Two lines below mark the span: the one containing "O 0.22 7.478 21.615" and the one containing "O 8.112 2.273 22.681". Set down both, plus every line between, exactly as they stand, and nothing else.

STUDY MATERIAL>
::::::
O 4.15 2.031 18.439
O 2.542 5.273 18.454
Al 0.804 9.608 18.595
Al 2.5 1.109 18.666
O 1.39 2.562 18.73
Al 2.64 6.957 18.844
O 6.414 0.653 19.114
Al 1.08 4.35 19.075
O 1.282 7.999 19.134
O 10.182 3.514 19.205
O 6.832 8.542 19.216
O 10.097 9.075 19.171
O 9.301 0.894 19.296
O 0.768 0.206 19.445
Al 10.851 1.849 19.486
O 0.052 5.755 19.524
Al 7.202 6.809 19.679
Al 5.014 1.578 19.933
O 7.502 4.759 19.904
Al 10.622 7.456 19.907
Al 9.436 5.048 20.016
O 8.905 6.825 20.097
O 4.531 9.38 20.067
Al 6.34 10.04 20.169
Al 9.409 10.346 20.154
O 3.274 0.898 20.393
O 3.22 6.878 20.567
O 5.824 6.367 20.79
O 5.884 2.863 20.937
O 1.868 4.179 20.881
O 7.895 10.351 20.973
O 0.411 1.847 21.227
Al 4.854 7.806 21.206
Al 0.952 0.09 21.3
Al 6.13 4.656 21.346
O 2.101 9.691 21.317
O 5.497 0.386 21.357
Al 3.764 10.486 21.425
Al 2.954 5.378 21.576
O 0.22 7.478 21.615
O 10.382 10.334 21.579
O 9.825 4.707 21.739
Al 2 7.91 21.782
O 6.177 8.792 21.862
Al 1.337 3.002 22.107
Al 6.436 1.704 22.236
O 4.341 4.516 22.241
O 3.702 8.278 22.502
Al 7.474 9.67 22.531
Al 0.175 5.792 22.607
O 8.112 2.273 22.681
O 1.961 6.262 22.715
O 7.224 4.894 22.848
Al 8.774 3.963 22.94
O 0.983 0.13 23.148
O 2.632 2.259 23.178
O 0.676 4.035 23.346
O 8.903 9.071 23.266
Al 10.432 10.11 23.328
O 3.869 10.837 23.265
O 6.981 0.145 23.514
Al 4.041 3.309 23.528
O 5.514 2.322 23.66
Al 2.441 0.588 23.933
O 10.094 6.141 23.951
O 5.214 6.575 24.03
Al 4.277 7.991 24.127
Al 8.323 1.336 24.201
Al 6.771 5.949 24.246
Al 9.46 7.695 24.203
Al 5.323 10.888 24.29
O 9.785 0.399 24.516
O 10.985 8.765 24.506
O 9.366 3.473 24.595
O 5.501 9.199 24.73
O 7.8 7.343 24.89
Al 0.115 3.823 24.986
O 4.011 3.455 25.297
O 2.958 8.198 25.264
O 1.836 10.802 25.454
O 7.357 1.803 25.611
Al 5.563 2.486 25.598
Al 1.367 8.929 25.631
Al 0.17 0.528 25.678
O 4.84 0.822 25.695
O 6.782 4.928 25.674
Al 6.649 8.393 25.817
O 0.493 2.251 25.919
O 1.113 4.887 25.998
::::::
RESULT>
O 0.22 7.478 21.615
O 10.382 10.334 21.579
O 9.825 4.707 21.739
Al 2 7.91 21.782
O 6.177 8.792 21.862
Al 1.337 3.002 22.107
Al 6.436 1.704 22.236
O 4.341 4.516 22.241
O 3.702 8.278 22.502
Al 7.474 9.67 22.531
Al 0.175 5.792 22.607
O 8.112 2.273 22.681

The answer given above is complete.